PROBLEM REQUIREMENTS: Output only the lines below from the one containing "B 25.97 21.633 6.435" to the one containing "Co -1.731 -3.683 3.193", exactly as written, both ends kept.

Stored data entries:
+--

Relaxed point defects in Co9Ge4B2 (I-42m)

Each is one defect in a periodic cell, named by the atoms that it adds and removes. Nearby atoms may have rearranged, and its site needn't be the most stable one. Unless it was free, the lattice is the bulk crystal's, which may come from another functional.

One interstitial H atom (B6Co27Ge12H, net moment 20.7 μB), relaxed in r2SCAN with the lattice free:
46
Lattice="0.0113 -8.6651 0.0003 8.6537 8.6537 -0.0007 21.6341 21.6341 6.4393" pbc="T T T"
Ge 3.028 3.027 0.726
Ge 5.65 5.649 0.866
Co 6.059 -0.662 1.042
Co 9.342 2.605 1.036
Co 8.004 6.047 1.042
Co 11.271 9.33 1.036
Co 4.984 1.719 1.092
Co 6.933 3.667 1.104
Co 10.385 4.972 1.092
Co 12.333 6.92 1.104
Ge 7.338 1.331 1.273
Ge 9.997 7.326 1.273
B 8.667 4.318 2.129
B 12.984 8.655 2.129
Co 12.955 12.955 2.15
Ge 15.981 15.98 2.999
Ge 18.638 18.637 2.993
H 12.008 12.007 3.13
Co 13.643 6.927 3.179
Co 11.262 8.012 3.244
Co 14.706 9.306 3.235
Co 12.343 10.367 3.21
Co 16.678 11.249 3.244
Co 19.033 12.331 3.21
Co 15.593 13.631 3.179
Co 17.972 14.694 3.235
Ge 11.648 5.69 3.423
Ge 14.356 11.636 3.423
B 17.317 12.971 4.298
Co 17.309 17.308 4.289
B 21.637 17.304 4.297
Ge 22.969 22.968 5.128
Co 17.961 11.245 5.338
Co 23.362 16.655 5.302
Co 19.911 17.948 5.338
Ge 20.269 20.268 5.302
Co 25.321 23.349 5.301
Co 19.049 13.631 5.396
Co 20.995 15.579 5.398
Co 22.297 19.037 5.396
Co 24.245 20.983 5.398
Ge 24.634 18.638 5.563
Ge 27.304 24.622 5.563
B 21.645 17.304 6.435
B 25.97 21.633 6.435
Co 21.656 21.655 6.438

One interstitial N atom (B10Co45Ge20N, net moment 35.4 μB), relaxed in r2SCAN with the lattice free:
76
Lattice="0 -8.6715 0 -4.3357 4.3357 10.7883 -17.3429 17.3429 21.5766" pbc="T T T"
B -0.003 -4.335 0.007
Co -0.657 -2.61 1.045
Ge -1.331 -1.345 3.048
Co -1.731 -3.683 3.193
Co -2.606 0.657 3.289
Ge -3.007 -3.007 5.168
Co -2.617 -0.658 5.361
Co -3.687 1.729 5.426
B -4.339 0.001 6.47
Co -4.339 4.336 6.459
Co -3.68 -1.724 7.509
Co -4.997 1.725 7.51
Co -6.064 -0.654 7.575
Ge -5.669 -2.99 7.729
B -4.339 0.001 8.612
Ge -5.631 3.006 9.459
Co -5.003 -1.714 9.733
Co -6.054 0.665 9.675
Co -6.838 5.028 9.759
Ge -7.344 -1.291 9.948
Co -4.339 4.336 10.79
B -8.674 4.336 11.145
Ge -7.33 1.331 11.679
Co -6.063 -0.658 11.898
Co -6.894 3.667 11.873
Co -9.345 2.575 11.952
Co -8.004 6.098 11.952
Ge -5.653 -3.005 12.107
Co -8.674 8.672 12.948
B -8.674 4.336 13.012
Co -8.012 2.604 14.011
Co -9.337 6.069 14.011
Co -10.407 3.68 14.077
Ge -10.002 1.332 14.239
Ge -7.347 7.34 14.239
B -8.674 4.336 15.108
Ge -10.006 7.344 15.957
Co -10.396 4.995 16.149
Co -12.354 6.939 16.119
Co -9.326 2.608 16.215
Co -11.278 9.335 16.185
Ge -11.664 3.008 16.36
B -13.01 8.672 17.184
Ge -11.68 5.651 18.089
Ge -14.341 11.693 18.089
Co -11.249 8.002 18.244
Co -13.679 6.892 18.323
Co -12.341 10.453 18.323
B -13.01 8.672 19.051
Co -13.01 13.008 19.406
Ge -16.054 10.002 20.248
Co -12.318 6.835 20.437
Co -13.702 10.509 20.437
Co -14.847 7.98 20.547
N -13.01 8.672 20.492
Co -15.631 12.343 20.463
Ge -14.34 14.3 20.737
Ge -14.355 11.678 22.467
Co -16.691 11.283 22.621
Co -14.791 9.341 22.661
Co -15.622 13.666 22.687
Ge -16.031 16.013 22.895
B -17.346 13.008 23.726
Ge -16.018 10.018 24.624
Co -18.005 11.286 24.835
Co -15.618 12.356 24.77
Co -16.687 14.73 24.835
B -17.346 13.008 25.876
Co -17.346 17.344 25.886
Co -18.002 14.741 26.907
Co -19.078 12.345 26.973
Ge -18.692 18.672 27.148
Co -19.107 13.678 29.033
Co -19.956 17.998 29.151
Ge -20.352 20.335 29.306
Co -21.017 19.058 31.31

One interstitial He atom (B10Co45Ge20He, net moment 34.3 μB), relaxed in r2SCAN with the lattice free:
76
Lattice="-8.6991 0 0 4.3495 4.3495 -10.6574 -17.3981 -17.3982 21.3146" pbc="T T T"
Co 1.739 3.705 -9.633
Ge 3.002 3.009 -7.677
Co 0.661 2.627 -7.507
Co -3.692 1.744 -7.433
Ge 1.348 1.354 -5.544
Co -5.006 1.751 -5.357
Co -2.605 0.638 -5.312
B -4.344 0.012 -4.271
Co 0.005 0.012 -4.271
Co -5.006 -1.728 -3.186
Co -2.605 -0.614 -3.23
Co -6.084 0.638 -3.23
Ge -7.351 -1.331 -2.998
B -4.344 0.012 -2.141
Ge -1.333 -1.326 -1.27
Co -3.692 -1.721 -1.109
Co -8.038 -2.604 -1.035
Co -6.079 -0.644 -1.035
Ge -5.697 -2.985 -0.866
B -8.694 -4.338 -0.006
Ge -3.003 -2.997 0.848
Co -9.35 -2.604 1.024
Co -10.427 -4.993 1.091
Co -6.96 -3.682 1.091
Co -5 -1.722 1.091
Ge -7.352 -1.33 1.267
B -8.694 -4.338 2.121
Co -4.345 -4.338 2.114
Co -9.347 -6.07 3.224
Co -6.96 -4.993 3.15
Co -10.428 -3.682 3.15
Ge -11.705 -5.676 3.386
Ge -5.682 -3 3.386
B -8.694 -4.338 4.256
Ge -5.688 -5.681 5.113
Co -14.783 -8.026 5.301
Co -12.417 -6.948 5.346
Co -8.033 -6.078 5.301
Co -10.434 -4.964 5.346
Ge -10.107 -7.274 5.41
B -13.043 -8.687 6.386
He -8.694 -8.688 6.385
Ge -10.107 -10.1 7.362
Ge -7.281 -7.274 7.363
Co -13.67 -6.948 7.427
Co -14.783 -9.349 7.472
Co -11.304 -8.025 7.471
B -13.043 -8.687 8.517
Co -8.694 -8.688 8.575
Ge -11.705 -11.698 9.388
Co -18.045 -11.304 9.548
Co -11.311 -9.34 9.548
Co -14.776 -8.035 9.548
Co -13.699 -10.422 9.622
Ge -16.04 -10.04 9.792
B -17.393 -13.037 10.651
Co -13.043 -13.037 10.659
Ge -10.036 -10.029 11.505
Co -19.126 -12.381 11.682
Co -16.737 -11.303 11.748
Co -12.388 -10.421 11.682
Ge -14.386 -11.695 11.924
B -17.393 -13.037 12.778
Ge -11.69 -11.684 13.638
Co -18.049 -11.303 13.808
Co -19.126 -13.69 13.882
Co -15.66 -12.384 13.881
B -17.393 -13.037 14.914
Co -13.043 -13.037 14.854
Co -18.019 -14.777 16.004
Co -15.653 -13.699 15.958
Ge -20.329 -14.451 16.067
Co -21.08 -15.647 18.129
Co -16.766 -14.776 18.085
Ge -18.736 -16.043 18.317
Co -20.008 -16.731 20.28

One interstitial F atom (B10Co45FGe20, net moment 39.7 μB), relaxed in r2SCAN with the lattice free:
76
Lattice="0.0226 -8.7084 -0.0081 -4.3332 -4.3332 10.7979 -17.3522 -17.3522 21.5796" pbc="T T T"
Co -0.635 -2.609 1.068
Ge -1.328 -1.335 3.021
Co -1.694 -3.702 3.182
Co -2.571 -8.046 3.278
Ge -3.073 -3.08 4.986
Co -2.602 -9.409 5.365
Co -3.642 -6.913 5.422
B -4.353 -8.638 6.196
Co -4.375 -4.382 6.468
Co -3.799 -9.985 7.56
Co -4.91 -7.099 7.553
F -3.206 -3.213 7.638
Ge -5.721 -11.664 7.722
B -4.323 -8.607 8.916
Ge -5.652 -5.659 9.432
Co -4.971 -10.415 9.75
Co -6.066 -7.999 9.713
Co -6.882 -12.346 9.785
Ge -7.32 -9.986 9.96
B -8.633 -13.026 10.821
Co -4.362 -4.369 10.799
Ge -7.321 -7.328 11.688
Co -9.311 -14.737 11.906
Co -6.913 -13.683 11.858
Co -7.983 -11.283 11.928
Co -6.021 -9.341 11.914
Ge -5.629 -11.7 12.096
B -8.636 -13.016 12.957
Co -8.645 -8.651 12.988
Co -8.006 -14.742 13.972
Co -9.298 -11.295 13.999
Co -10.394 -13.669 14.063
Ge -10.007 -16.009 14.19
Ge -7.293 -10.037 14.198
B -8.652 -13.021 15.083
Ge -9.986 -9.993 15.893
Co -12.299 -19.113 16.131
Co -10.398 -12.328 16.139
Co -11.217 -16.69 16.212
Co -9.323 -14.782 16.228
Ge -11.683 -14.339 16.359
B -12.942 -17.401 16.986
Ge -14.287 -14.294 18.125
Ge -11.624 -11.631 18.154
Co -11.403 -17.959 18.343
Co -13.65 -19.163 18.371
Co -14.289 -16.848 18.35
Co -12.329 -15.545 18.389
Co -10.448 -13.679 18.379
Co -12.969 -12.976 19.441
B -12.91 -17.371 19.706
Co -15.57 -22.339 20.494
Co -12.303 -19.115 20.503
Co -14.718 -18.019 20.54
Co -13.624 -15.6 20.502
Ge -15.935 -15.942 20.656
Ge -14.29 -20.369 20.75
B -17.33 -21.682 21.611
Ge -14.31 -14.317 22.5
Co -16.667 -23.41 22.661
Co -15.587 -21.031 22.718
Co -14.695 -16.697 22.669
Ge -16.004 -18.678 22.886
B -17.32 -21.685 23.747
Ge -15.991 -15.998 24.614
Co -15.599 -22.346 24.789
Co -17.973 -23.442 24.853
Co -16.683 -19.952 24.866
B -17.325 -21.701 25.873
Co -17.34 -17.347 25.877
Co -19.086 -22.371 27.018
Co -18.045 -19.984 26.953
Ge -18.642 -24.731 27.149
Co -19.849 -25.377 29.178
Ge -20.301 -23.103 29.31
Co -20.983 -24.263 31.373

One interstitial O atom (B10Co45Ge20O, net moment 38.2 μB), relaxed in r2SCAN with the lattice free:
76
Lattice="0.0347 -8.698 0.0022 -4.3288 -4.3289 -10.7557 17.321 17.3211 21.5069" pbc="T T T"
Co -3.674 -10.4 -9.744
Ge -3.048 -11.772 -7.918
Co -2.61 -9.396 -7.575
Co -1.741 -5.016 -7.513
Ge -1.272 -9.996 -5.634
Co -0.629 -6.104 -5.375
Co -1.414 -3.803 -5.39
Co 0.036 -8.688 -4.308
B 0.069 -4.372 -4.126
Co 0.69 -6.105 -3.256
Co -0.661 -2.609 -3.255
Co 1.751 -3.677 -3.184
Ge 1.314 -1.321 -2.997
B 0.017 -4.355 -2.15
Ge 1.358 -7.366 -1.278
Co 1.743 -5.013 -1.11
Co 2.612 -0.67 -1.05
Co 0.66 -2.62 -1.041
Ge 3.009 -3.023 -0.87
Ge 3.018 -5.706 0.842
Co 2.618 0.629 1.009
Co 1.739 -3.709 1.104
Co 3.694 -1.758 1.094
Co 4.98 1.714 1.102
Ge 1.352 -1.369 1.233
Co 4.354 -4.369 2.121
B 4.341 -0.026 2.126
Co 5.027 -1.769 3.162
Co 6.094 0.642 3.25
Co 3.622 1.693 3.178
Ge 3.014 -3.042 3.386
Ge 5.648 2.988 3.384
B 4.38 -0.057 4.092
Ge 5.692 -3.032 5.15
Co 8.014 6.008 5.349
Co 6.034 -0.675 5.351
Co 4.967 1.735 5.393
Co 6.914 3.674 5.378
Ge 7.252 1.353 5.552
B 8.646 4.372 6.628
Ge 7.363 -1.361 7.287
Ge 10.022 1.298 7.461
Co 6.913 4.993 7.497
Co 7.987 2.597 7.559
Co 9.341 6.054 7.569
Co 8.659 -0.065 8.622
B 8.663 4.32 8.603
Ge 11.69 2.966 9.484
Co 9.325 2.585 9.647
Co 8.005 6.046 9.643
Co 11.274 9.299 9.645
Co 10.398 4.963 9.712
Ge 9.995 7.312 9.883
B 8.673 4.311 10.742
Co 13.023 4.299 10.768
Ge 10.018 1.295 11.591
Co 10.4 3.65 11.788
Co 11.26 7.997 11.847
Co 12.339 10.374 11.786
Ge 11.649 5.655 11.986
B 12.992 8.644 12.879
Ge 11.706 2.982 13.72
Co 11.249 9.33 13.916
Co 12.331 6.891 13.996
Co 13.66 10.397 14.003
B 12.961 8.683 14.845
Co 13.003 4.279 15.114
Co 13.544 7.218 16.119
Co 14.753 9.27 16.146
O 14.083 5.359 16.324
Ge 14.371 11.555 16.305
Co 14.738 7.971 18.254
Co 15.615 12.29 18.312
Ge 16.026 9.946 18.512
Co 16.676 11.244 20.459
B 17.329 12.976 21.496

One interstitial C atom (B10CCo45Ge20, net moment 35.9 μB), relaxed in r2SCAN with the lattice free:
76
Lattice="-0.0311 -8.6638 -0.0033 -4.3124 4.3124 -10.7693 17.2574 -17.2575 21.5321" pbc="T T T"
Co -3.742 -1.76 -9.771
Ge -3.032 -3.04 -7.794
Co -2.596 -0.683 -7.601
Ge -1.345 -1.373 -5.619
Co -0.655 -6.085 -5.391
Co -1.729 -3.706 -5.437
B 0.006 -4.341 -4.364
Co 0.066 -0.069 -4.4
Co 0.631 -6.061 -3.278
Co -0.67 -2.633 -3.28
Co 1.723 -3.69 -3.212
Ge -1.247 1.244 -3.16
Ge 1.339 -1.341 -3.027
B -0.015 -4.315 -2.183
Ge 1.266 -7.331 -1.297
Co 2.58 -9.328 -1.08
Co 1.656 -5.012 -1.119
Co 0.662 -2.613 -1.077
Ge 3.04 -3.042 -0.965
B -0.021 -4.327 -0.024
Co 2.566 -8.042 1.026
Ge 2.848 -5.737 0.976
Co 3.639 -10.39 1.054
Co 1.724 -3.673 1.057
Co 4.912 -6.992 1.153
Ge 1.337 -1.34 1.263
Co 4.346 -4.349 2.053
B 4.286 -8.686 2.169
Co 4.962 -10.383 3.165
Co 2.576 -9.335 3.242
Co 3.631 -6.949 3.204
Co 6.024 -7.986 3.256
Ge 3.02 -3.023 3.402
Ge 5.626 -5.629 3.471
B 4.303 -8.659 4.288
Ge 5.652 -11.633 5.147
Co 7.985 -11.25 5.329
Co 6.026 -9.3 5.332
Co 6.892 -13.631 5.403
Co 4.965 -6.925 5.406
Ge 7.306 -7.308 5.583
B 8.62 -12.984 6.402
Ge 9.94 -15.952 7.281
Ge 7.286 -9.973 7.284
Co 6.912 -12.309 7.486
Co 9.286 -11.222 7.515
Co 7.969 -14.701 7.554
B 8.594 -12.964 8.583
Co 8.835 -8.838 8.593
C 10.299 -10.301 8.8
Ge 11.61 -14.245 9.47
Co 9.291 -14.635 9.647
Co 10.288 -12.143 9.649
Co 11.218 -16.601 9.664
Co 7.935 -11.252 9.668
Ge 9.484 -9.486 10.598
B 8.606 -12.958 10.742
Co 12.931 -12.934 10.763
Ge 10.016 -15.826 11.742
Co 12.321 -15.544 11.792
Co 10.351 -13.549 11.764
Co 11.271 -17.891 11.919
Ge 11.587 -11.59 12.046
B 12.965 -17.265 12.935
Ge 11.631 -14.259 13.741
Co 12.264 -19.002 14.022
Co 11.228 -16.609 13.97
Co 13.614 -15.554 14.008
Co 12.932 -12.934 15.048
B 12.938 -17.281 15.054
Co 13.578 -19.005 16.098
Co 14.676 -16.636 16.145
Ge 14.292 -14.295 16.239
Co 15.501 -22.264 18.281
Co 14.652 -17.922 18.257
Co 16.422 -23.266 20.415

One interstitial S atom (B10Co45Ge20S, net moment 36.7 μB), relaxed in r2SCAN with the lattice free:
76
Lattice="0.0231 -8.72 -0.0518 -4.3086 4.3086 -10.7136 17.3603 -17.3604 21.3236" pbc="T T T"
Co -3.665 -1.778 -9.688
Ge -2.966 -3.073 -7.733
Co -2.594 -0.716 -7.545
Ge -1.284 -1.399 -5.633
Co -1.653 -3.766 -5.485
Co -0.547 -6.158 -5.385
Co 0.083 -8.776 -4.409
B 0.09 -4.402 -4.415
Co 0.777 -6.107 -3.277
Co -0.591 -2.669 -3.309
Ge 1.389 -10.082 -3.083
B 0.059 -4.381 -2.192
Ge 1.402 -7.363 -1.3
Co 2.692 -9.314 -1.16
Co 1.738 -4.975 -1.098
Co 0.598 -2.665 -1.108
Ge 2.797 -11.49 -0.651
Co 0.02 -8.713 -0.065
Ge 2.974 -5.749 0.886
Co 2.633 -8.058 0.975
Co 5.058 -6.957 0.964
Co 3.744 -10.371 1.093
Co 1.655 -3.717 1.144
Ge 1.318 -10.011 1.298
Co 4.357 -13.049 2.018
B 4.386 -8.667 2.075
Co 5.052 -10.43 3.117
Co 6.109 -8.034 3.15
Co 3.712 -6.968 3.085
Co 2.655 -9.382 3.19
Ge 5.699 -14.392 3.291
Ge 3.058 -11.75 3.381
B 4.393 -8.712 4.207
Ge 5.735 -11.74 5.029
Co 8.102 -11.372 5.176
Co 6.136 -9.373 5.241
Ge 7.358 -16.051 5.277
Co 6.997 -13.728 5.25
Co 5.012 -6.97 5.302
B 8.738 -13.115 6.247
Ge 10.188 -16.133 7.039
Ge 7.418 -10.161 7.091
Co 8.064 -14.795 7.378
Co 10.442 -13.802 7.385
Co 7.005 -12.434 7.352
Co 9.396 -11.445 7.381
Co 6.079 -8.037 7.43
S 8.195 -16.888 8.136
B 8.716 -13.083 8.47
Ge 10.171 -18.864 9.246
Co 11.341 -16.771 9.448
Ge 11.699 -14.427 9.362
Co 8.055 -11.313 9.5
Co 9.31 -14.763 9.563
Co 10.446 -12.436 9.555
Co 8.717 -17.409 10.169
B 13.029 -17.42 10.597
B 8.704 -13.002 10.649
Ge 10.085 -15.999 11.548
Co 11.292 -18.083 11.625
Co 12.394 -15.658 11.637
Co 10.422 -13.669 11.688
Ge 11.721 -20.414 11.805
B 13.003 -17.411 12.737
Ge 11.718 -14.367 13.643
Co 11.304 -16.736 13.747
Co 12.369 -19.134 13.812
Co 13.718 -15.68 13.852
Co 13.092 -21.785 14.901
B 13.048 -17.417 14.869
Co 13.709 -19.161 15.902
Co 14.803 -16.786 15.99
Ge 14.46 -23.153 16.13
Co 15.781 -22.421 18.042
Ge 16.113 -24.806 18.202
Co 16.771 -23.471 20.217

One interstitial Cl atom (B10ClCo45Ge20, net moment 37.3 μB), relaxed in r2SCAN with the lattice free:
76
Lattice="-0.0025 -8.7374 0.0553 -4.303 -4.3031 -10.7313 17.3459 17.346 21.3521" pbc="T T T"
Co -3.627 -10.432 -9.633
Ge -2.968 -2.976 -7.679
Co -2.549 -9.375 -7.439
Co -0.589 -6.027 -5.4
Co -1.718 -3.715 -5.379
Ge -1.425 -1.433 -5.134
B 0.014 -4.369 -4.304
Cl 0.551 0.543 -3.937
Co 0.642 -6.065 -3.176
Co 1.733 -3.784 -3.163
Co -0.64 -2.713 -3.2
Ge 1.401 -1.551 -2.89
B -0.005 -4.405 -2.046
Co 2.601 -0.673 -1.051
Ge 1.38 1.372 -1.1
Co 1.74 -5.04 -1.046
Co 0.633 -2.677 -0.977
Ge 3.014 -3.053 -0.835
B 4.338 -0.009 -0.009
Ge 3.043 3.035 0.868
Co 2.616 0.671 1.043
Co 3.683 -1.729 1.068
Co 5.016 1.739 1.111
Co 1.745 -3.729 1.166
Ge 1.325 -1.358 1.267
B 4.344 0.041 2.114
Co 4.395 4.387 2.131
Co 4.976 -1.661 3.09
Co 2.614 -0.651 3.214
Co 6.099 0.638 3.225
Co 3.673 1.748 3.237
Ge 5.761 2.947 3.306
Ge 2.952 -2.984 3.361
B 4.332 0.02 4.26
Co 4.338 4.33 4.665
Ge 5.952 5.944 4.73
Co 7.021 3.708 5.277
Co 8.116 6.028 5.299
Co 6.033 -0.629 5.354
Co 4.999 1.713 5.428
Ge 7.341 1.318 5.501
B 8.68 4.311 6.372
Ge 7.339 7.331 7.219
Ge 10.004 9.996 7.27
Co 7.998 2.579 7.47
Co 10.335 3.657 7.476
Co 6.983 4.939 7.5
Co 9.264 6.031 7.513
Co 8.655 8.647 8.546
B 8.644 4.292 8.63
Ge 11.656 11.648 9.327
Co 11.281 9.288 9.536
Co 9.293 2.536 9.592
Co 8.008 6.038 9.63
Co 10.371 4.931 9.699
Ge 9.995 7.311 9.841
Co 12.999 12.991 10.599
B 13.039 8.636 10.667
Ge 9.998 9.99 11.492
Co 10.384 3.623 11.733
Co 11.319 7.981 11.744
Co 12.368 10.379 11.678
Ge 11.69 5.622 11.943
B 13.09 8.641 12.79
Ge 11.73 11.722 13.557
Co 11.388 9.274 13.766
Co 12.398 6.912 13.89
Co 13.686 10.397 13.901
B 13.068 8.629 14.936
Co 13.023 13.015 14.931
Co 13.636 6.883 16.028
Co 14.761 9.297 16.104
Ge 14.367 11.639 16.177
Co 15.628 12.296 18.146
Ge 15.8 10.001 18.518
Co 16.678 11.201 20.356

+--

SOLUTION TO THIS TASK:
B 25.97 21.633 6.435
Co 21.656 21.655 6.438

One interstitial N atom (B10Co45Ge20N, net moment 35.4 μB), relaxed in r2SCAN with the lattice free:
76
Lattice="0 -8.6715 0 -4.3357 4.3357 10.7883 -17.3429 17.3429 21.5766" pbc="T T T"
B -0.003 -4.335 0.007
Co -0.657 -2.61 1.045
Ge -1.331 -1.345 3.048
Co -1.731 -3.683 3.193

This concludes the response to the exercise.